Work instructions:
From the data below, copy exactly the lines that lie between the one holding "3.195 10⁵ m/s" and the one holding "0.477 states/eV per atom", including both, and nothing more.

+++

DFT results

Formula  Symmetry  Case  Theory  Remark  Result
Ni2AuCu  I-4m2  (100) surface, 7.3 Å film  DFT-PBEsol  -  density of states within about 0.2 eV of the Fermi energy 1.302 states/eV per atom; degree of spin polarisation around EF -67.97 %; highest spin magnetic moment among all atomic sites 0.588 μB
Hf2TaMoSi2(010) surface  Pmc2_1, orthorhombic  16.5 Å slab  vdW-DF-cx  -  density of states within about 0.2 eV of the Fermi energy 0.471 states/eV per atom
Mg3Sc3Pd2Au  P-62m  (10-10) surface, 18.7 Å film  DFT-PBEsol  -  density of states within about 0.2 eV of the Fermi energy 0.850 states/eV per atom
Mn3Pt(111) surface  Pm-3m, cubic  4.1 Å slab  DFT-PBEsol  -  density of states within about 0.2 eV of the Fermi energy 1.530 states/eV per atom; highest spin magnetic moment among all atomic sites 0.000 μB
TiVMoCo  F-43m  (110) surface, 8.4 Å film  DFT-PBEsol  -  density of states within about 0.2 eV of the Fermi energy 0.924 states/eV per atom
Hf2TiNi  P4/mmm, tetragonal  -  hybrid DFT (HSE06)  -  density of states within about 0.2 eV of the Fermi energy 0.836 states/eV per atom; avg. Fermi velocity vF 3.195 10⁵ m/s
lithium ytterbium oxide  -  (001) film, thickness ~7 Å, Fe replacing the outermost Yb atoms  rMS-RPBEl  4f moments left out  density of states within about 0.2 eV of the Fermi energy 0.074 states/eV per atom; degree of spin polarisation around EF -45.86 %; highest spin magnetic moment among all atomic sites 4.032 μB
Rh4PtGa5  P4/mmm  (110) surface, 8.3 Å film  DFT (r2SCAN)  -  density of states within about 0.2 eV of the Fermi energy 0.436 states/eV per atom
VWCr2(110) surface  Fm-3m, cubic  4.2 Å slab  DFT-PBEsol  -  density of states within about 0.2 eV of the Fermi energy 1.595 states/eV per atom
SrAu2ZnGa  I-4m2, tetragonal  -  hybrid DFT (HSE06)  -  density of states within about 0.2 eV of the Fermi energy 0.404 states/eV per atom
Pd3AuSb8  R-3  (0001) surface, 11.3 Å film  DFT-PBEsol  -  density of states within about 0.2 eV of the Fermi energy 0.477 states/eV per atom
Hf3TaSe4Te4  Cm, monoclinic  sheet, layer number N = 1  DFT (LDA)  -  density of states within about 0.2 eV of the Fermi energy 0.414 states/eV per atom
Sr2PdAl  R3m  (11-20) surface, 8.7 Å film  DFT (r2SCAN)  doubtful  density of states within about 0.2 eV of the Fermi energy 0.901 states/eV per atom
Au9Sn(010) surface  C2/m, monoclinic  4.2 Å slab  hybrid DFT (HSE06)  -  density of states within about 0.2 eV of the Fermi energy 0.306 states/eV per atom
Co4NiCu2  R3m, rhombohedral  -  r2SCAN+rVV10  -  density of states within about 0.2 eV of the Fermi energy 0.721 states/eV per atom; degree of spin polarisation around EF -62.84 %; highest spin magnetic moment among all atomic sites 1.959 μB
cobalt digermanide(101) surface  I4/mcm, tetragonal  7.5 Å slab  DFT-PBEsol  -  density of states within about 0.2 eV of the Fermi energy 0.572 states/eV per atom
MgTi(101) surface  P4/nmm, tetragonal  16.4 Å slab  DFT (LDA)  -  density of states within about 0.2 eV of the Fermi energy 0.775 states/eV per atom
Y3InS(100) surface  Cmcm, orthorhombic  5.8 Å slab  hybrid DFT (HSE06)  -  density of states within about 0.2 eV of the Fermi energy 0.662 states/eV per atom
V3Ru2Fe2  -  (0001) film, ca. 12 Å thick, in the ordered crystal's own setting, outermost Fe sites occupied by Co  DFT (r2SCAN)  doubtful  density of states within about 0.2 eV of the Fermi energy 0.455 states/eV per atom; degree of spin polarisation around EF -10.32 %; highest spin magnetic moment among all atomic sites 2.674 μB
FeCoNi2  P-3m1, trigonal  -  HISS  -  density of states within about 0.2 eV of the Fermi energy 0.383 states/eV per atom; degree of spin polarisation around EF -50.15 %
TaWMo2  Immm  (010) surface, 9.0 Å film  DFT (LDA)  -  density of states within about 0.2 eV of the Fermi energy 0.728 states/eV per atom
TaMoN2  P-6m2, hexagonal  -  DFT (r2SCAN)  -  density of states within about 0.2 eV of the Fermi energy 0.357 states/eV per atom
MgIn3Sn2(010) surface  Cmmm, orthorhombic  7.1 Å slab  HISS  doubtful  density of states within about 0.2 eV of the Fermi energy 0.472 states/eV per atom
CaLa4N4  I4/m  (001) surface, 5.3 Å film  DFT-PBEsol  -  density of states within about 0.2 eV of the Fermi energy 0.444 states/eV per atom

+++

Response:
Hf2TiNi  P4/mmm, tetragonal  -  hybrid DFT (HSE06)  -  density of states within about 0.2 eV of the Fermi energy 0.836 states/eV per atom; avg. Fermi velocity vF 3.195 10⁵ m/s
lithium ytterbium oxide  -  (001) film, thickness ~7 Å, Fe replacing the outermost Yb atoms  rMS-RPBEl  4f moments left out  density of states within about 0.2 eV of the Fermi energy 0.074 states/eV per atom; degree of spin polarisation around EF -45.86 %; highest spin magnetic moment among all atomic sites 4.032 μB
Rh4PtGa5  P4/mmm  (110) surface, 8.3 Å film  DFT (r2SCAN)  -  density of states within about 0.2 eV of the Fermi energy 0.436 states/eV per atom
VWCr2(110) surface  Fm-3m, cubic  4.2 Å slab  DFT-PBEsol  -  density of states within about 0.2 eV of the Fermi energy 1.595 states/eV per atom
SrAu2ZnGa  I-4m2, tetragonal  -  hybrid DFT (HSE06)  -  density of states within about 0.2 eV of the Fermi energy 0.404 states/eV per atom
Pd3AuSb8  R-3  (0001) surface, 11.3 Å film  DFT-PBEsol  -  density of states within about 0.2 eV of the Fermi energy 0.477 states/eV per atom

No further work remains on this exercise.